Problem requirements:
Copy the records below character for character.

START Excerpted records

{"formula": "Zr2TiCu", "sg": "P4/mmm", "xc": "HSE06 hybrid DFT", "frequency of the lowest Γ-point optical mode (negative values denote imaginary frequencies) [cm⁻¹]": 120.9}
{"formula": "NbMo2", "sg": "Cmcm", "case": "at a pressure of 2 GPa", "xc": "r2SCAN meta-GGA", "frequency of the lowest Γ-point optical mode (negative values denote imaginary frequencies) [cm⁻¹]": 142.0}
{"formula": "NbAsP", "sg": "C2/m", "xc": "N12", "frequency of the lowest Γ-point optical mode (negative values denote imaginary frequencies) [cm⁻¹]": 147.2}
{"formula": "Mn2SnSe4", "sg": "Cmmm", "xc": "r2SCAN meta-GGA", "frequency of the lowest Γ-point optical mode (negative values denote imaginary frequencies) [cm⁻¹]": 64.86}
{"formula": "hexagonal diamond Si", "case": "(11-20) biaxial strain, ε = -1%", "xc": "r2SCAN meta-GGA", "frequency of the lowest Γ-point optical mode (negative values denote imaginary frequencies) [cm⁻¹]": 102.9}
{"formula": "InGa4BP6", "sg": "P3m1", "xc": "DFT (PBEsol)", "frequency of the lowest Γ-point optical mode (negative values denote imaginary frequencies) [cm⁻¹]": 43.72, "directionally averaged lattice thermal conductivity κL at room temperature [W/(m K)]": 9.840, "lattice thermal conductivity perpendicular to the c axis at room temperature [W/(m K)]": 10.86, "average lattice thermal conductivity of the isotopically pure crystal at room temperature [W/(m K)]": 10.06}
{"formula": "In7AlP8", "sg": "R3m", "xc": "DFT (PBEsol)", "frequency of the lowest Γ-point optical mode (negative values denote imaginary frequencies) [cm⁻¹]": 27.88}
{"formula": "SrMg2TeO6", "sg": "R-3", "xc": "MACE-MPA-0+D3(BJ) (machine-learned potential)", "frequency of the lowest Γ-point optical mode (negative values denote imaginary frequencies) [cm⁻¹]": 106.3}
{"formula": "CaTaNO2", "sg": "P4mm", "xc": "DFT (PBEsol)", "frequency of the lowest Γ-point optical mode (negative values denote imaginary frequencies) [cm⁻¹]": 116.4, "average ε∞": 5.516, "n∞ (orientational average)": 2.349}
{"formula": "CsK4Cl5", "sg": "Immm", "xc": "DFT (PBEsol)", "frequency of the lowest Γ-point optical mode (negative values denote imaginary frequencies) [cm⁻¹]": 39.54, "average ε∞": 2.415, "n∞ (orientational average)": 1.554}
{"formula": "Sc2GeSe4", "sg": "C2/m", "xc": "r2SCAN meta-GGA", "frequency of the lowest Γ-point optical mode (negative values denote imaginary frequencies) [cm⁻¹]": 38.09}
{"formula": "Ge2Sn4Se5Te", "sg": "P3m1", "xc": "N12", "frequency of the lowest Γ-point optical mode (negative values denote imaginary frequencies) [cm⁻¹]": 28.08}
{"formula": "WRu3Si4", "sg": "R3", "case": "[11-20], [1-100] shear strain component = +2.25%", "xc": "DFT (PBEsol)", "frequency of the lowest Γ-point optical mode (negative values denote imaginary frequencies) [cm⁻¹]": 136.4}
{"formula": "AcAg2BS4", "sg": "I222", "xc": "PET-OMat-S (machine-learned potential)", "frequency of the lowest Γ-point optical mode (negative values denote imaginary frequencies) [cm⁻¹]": 17.98}
{"formula": "Mg2HfZr7Zn2", "sg": "I4mm", "xc": "DFT (PBEsol)", "frequency of the lowest Γ-point optical mode (negative values denote imaginary frequencies) [cm⁻¹]": 72.39}
{"formula": "InB4NAs4", "sg": "R3m", "xc": "DFT (PBEsol)", "frequency of the lowest Γ-point optical mode (negative values denote imaginary frequencies) [cm⁻¹]": 63.64}
{"formula": "K2Na2OSe", "sg": "P4mm", "xc": "DFT (PBEsol)", "frequency of the lowest Γ-point optical mode (negative values denote imaginary frequencies) [cm⁻¹]": -41.07, "average ε∞": 3.804, "n∞ (orientational average)": 1.950, "double refraction (ne − no)": -0.001}
{"formula": "Cu3Au-type MnNi3", "case": "-2% axial strain in the [001] direction", "xc": "DFT (PBEsol)", "frequency of the lowest Γ-point optical mode (negative values denote imaginary frequencies) [cm⁻¹]": 214.8}
{"formula": "HfPdZn4", "sg": "P6/mmm", "xc": "MACE-MPA-0 (machine-learned potential)", "frequency of the lowest Γ-point optical mode (negative values denote imaginary frequencies) [cm⁻¹]": 65.12}
{"formula": "NiPtAg2O4", "sg": "P2/m", "case": "+1.5% uniaxial strain along [010]", "xc": "r2SCAN meta-GGA", "frequency of the lowest Γ-point optical mode (negative values denote imaginary frequencies) [cm⁻¹]": 14.48}
{"formula": "tetragonal PtS", "case": "(110) biaxial strain, ε = -2.4%", "xc": "DFT (PBEsol)", "frequency of the lowest Γ-point optical mode (negative values denote imaginary frequencies) [cm⁻¹]": 104.5}
{"formula": "Pb2MgSnSe4", "sg": "P2/m", "case": "+0.75% axial strain in the [010] direction", "xc": "DFT (PBEsol)", "frequency of the lowest Γ-point optical mode (negative values denote imaginary frequencies) [cm⁻¹]": 37.72}
{"formula": "HgCd4SSe4", "sg": "R3m", "xc": "Stillinger-Weber (force field)", "frequency of the lowest Γ-point optical mode (negative values denote imaginary frequencies) [cm⁻¹]": 36.13}
{"formula": "Nb3Ga2", "sg": "P4/mbm", "xc": "r2SCAN meta-GGA", "frequency of the lowest Γ-point optical mode (negative values denote imaginary frequencies) [cm⁻¹]": 105.4}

END Excerpted records

Solution to the exercise:
{"formula": "Zr2TiCu", "sg": "P4/mmm", "xc": "HSE06 hybrid DFT", "frequency of the lowest Γ-point optical mode (negative values denote imaginary frequencies) [cm⁻¹]": 120.9}
{"formula": "NbMo2", "sg": "Cmcm", "case": "at a pressure of 2 GPa", "xc": "r2SCAN meta-GGA", "frequency of the lowest Γ-point optical mode (negative values denote imaginary frequencies) [cm⁻¹]": 142.0}
{"formula": "NbAsP", "sg": "C2/m", "xc": "N12", "frequency of the lowest Γ-point optical mode (negative values denote imaginary frequencies) [cm⁻¹]": 147.2}
{"formula": "Mn2SnSe4", "sg": "Cmmm", "xc": "r2SCAN meta-GGA", "frequency of the lowest Γ-point optical mode (negative values denote imaginary frequencies) [cm⁻¹]": 64.86}
{"formula": "hexagonal diamond Si", "case": "(11-20) biaxial strain, ε = -1%", "xc": "r2SCAN meta-GGA", "frequency of the lowest Γ-point optical mode (negative values denote imaginary frequencies) [cm⁻¹]": 102.9}
{"formula": "InGa4BP6", "sg": "P3m1", "xc": "DFT (PBEsol)", "frequency of the lowest Γ-point optical mode (negative values denote imaginary frequencies) [cm⁻¹]": 43.72, "directionally averaged lattice thermal conductivity κL at room temperature [W/(m K)]": 9.840, "lattice thermal conductivity perpendicular to the c axis at room temperature [W/(m K)]": 10.86, "average lattice thermal conductivity of the isotopically pure crystal at room temperature [W/(m K)]": 10.06}
{"formula": "In7AlP8", "sg": "R3m", "xc": "DFT (PBEsol)", "frequency of the lowest Γ-point optical mode (negative values denote imaginary frequencies) [cm⁻¹]": 27.88}
{"formula": "SrMg2TeO6", "sg": "R-3", "xc": "MACE-MPA-0+D3(BJ) (machine-learned potential)", "frequency of the lowest Γ-point optical mode (negative values denote imaginary frequencies) [cm⁻¹]": 106.3}
{"formula": "CaTaNO2", "sg": "P4mm", "xc": "DFT (PBEsol)", "frequency of the lowest Γ-point optical mode (negative values denote imaginary frequencies) [cm⁻¹]": 116.4, "average ε∞": 5.516, "n∞ (orientational average)": 2.349}
{"formula": "CsK4Cl5", "sg": "Immm", "xc": "DFT (PBEsol)", "frequency of the lowest Γ-point optical mode (negative values denote imaginary frequencies) [cm⁻¹]": 39.54, "average ε∞": 2.415, "n∞ (orientational average)": 1.554}
{"formula": "Sc2GeSe4", "sg": "C2/m", "xc": "r2SCAN meta-GGA", "frequency of the lowest Γ-point optical mode (negative values denote imaginary frequencies) [cm⁻¹]": 38.09}
{"formula": "Ge2Sn4Se5Te", "sg": "P3m1", "xc": "N12", "frequency of the lowest Γ-point optical mode (negative values denote imaginary frequencies) [cm⁻¹]": 28.08}
{"formula": "WRu3Si4", "sg": "R3", "case": "[11-20], [1-100] shear strain component = +2.25%", "xc": "DFT (PBEsol)", "frequency of the lowest Γ-point optical mode (negative values denote imaginary frequencies) [cm⁻¹]": 136.4}
{"formula": "AcAg2BS4", "sg": "I222", "xc": "PET-OMat-S (machine-learned potential)", "frequency of the lowest Γ-point optical mode (negative values denote imaginary frequencies) [cm⁻¹]": 17.98}
{"formula": "Mg2HfZr7Zn2", "sg": "I4mm", "xc": "DFT (PBEsol)", "frequency of the lowest Γ-point optical mode (negative values denote imaginary frequencies) [cm⁻¹]": 72.39}
{"formula": "InB4NAs4", "sg": "R3m", "xc": "DFT (PBEsol)", "frequency of the lowest Γ-point optical mode (negative values denote imaginary frequencies) [cm⁻¹]": 63.64}
{"formula": "K2Na2OSe", "sg": "P4mm", "xc": "DFT (PBEsol)", "frequency of the lowest Γ-point optical mode (negative values denote imaginary frequencies) [cm⁻¹]": -41.07, "average ε∞": 3.804, "n∞ (orientational average)": 1.950, "double refraction (ne − no)": -0.001}
{"formula": "Cu3Au-type MnNi3", "case": "-2% axial strain in the [001] direction", "xc": "DFT (PBEsol)", "frequency of the lowest Γ-point optical mode (negative values denote imaginary frequencies) [cm⁻¹]": 214.8}
{"formula": "HfPdZn4", "sg": "P6/mmm", "xc": "MACE-MPA-0 (machine-learned potential)", "frequency of the lowest Γ-point optical mode (negative values denote imaginary frequencies) [cm⁻¹]": 65.12}
{"formula": "NiPtAg2O4", "sg": "P2/m", "case": "+1.5% uniaxial strain along [010]", "xc": "r2SCAN meta-GGA", "frequency of the lowest Γ-point optical mode (negative values denote imaginary frequencies) [cm⁻¹]": 14.48}
{"formula": "tetragonal PtS", "case": "(110) biaxial strain, ε = -2.4%", "xc": "DFT (PBEsol)", "frequency of the lowest Γ-point optical mode (negative values denote imaginary frequencies) [cm⁻¹]": 104.5}
{"formula": "Pb2MgSnSe4", "sg": "P2/m", "case": "+0.75% axial strain in the [010] direction", "xc": "DFT (PBEsol)", "frequency of the lowest Γ-point optical mode (negative values denote imaginary frequencies) [cm⁻¹]": 37.72}
{"formula": "HgCd4SSe4", "sg": "R3m", "xc": "Stillinger-Weber (force field)", "frequency of the lowest Γ-point optical mode (negative values denote imaginary frequencies) [cm⁻¹]": 36.13}
{"formula": "Nb3Ga2", "sg": "P4/mbm", "xc": "r2SCAN meta-GGA", "frequency of the lowest Γ-point optical mode (negative values denote imaginary frequencies) [cm⁻¹]": 105.4}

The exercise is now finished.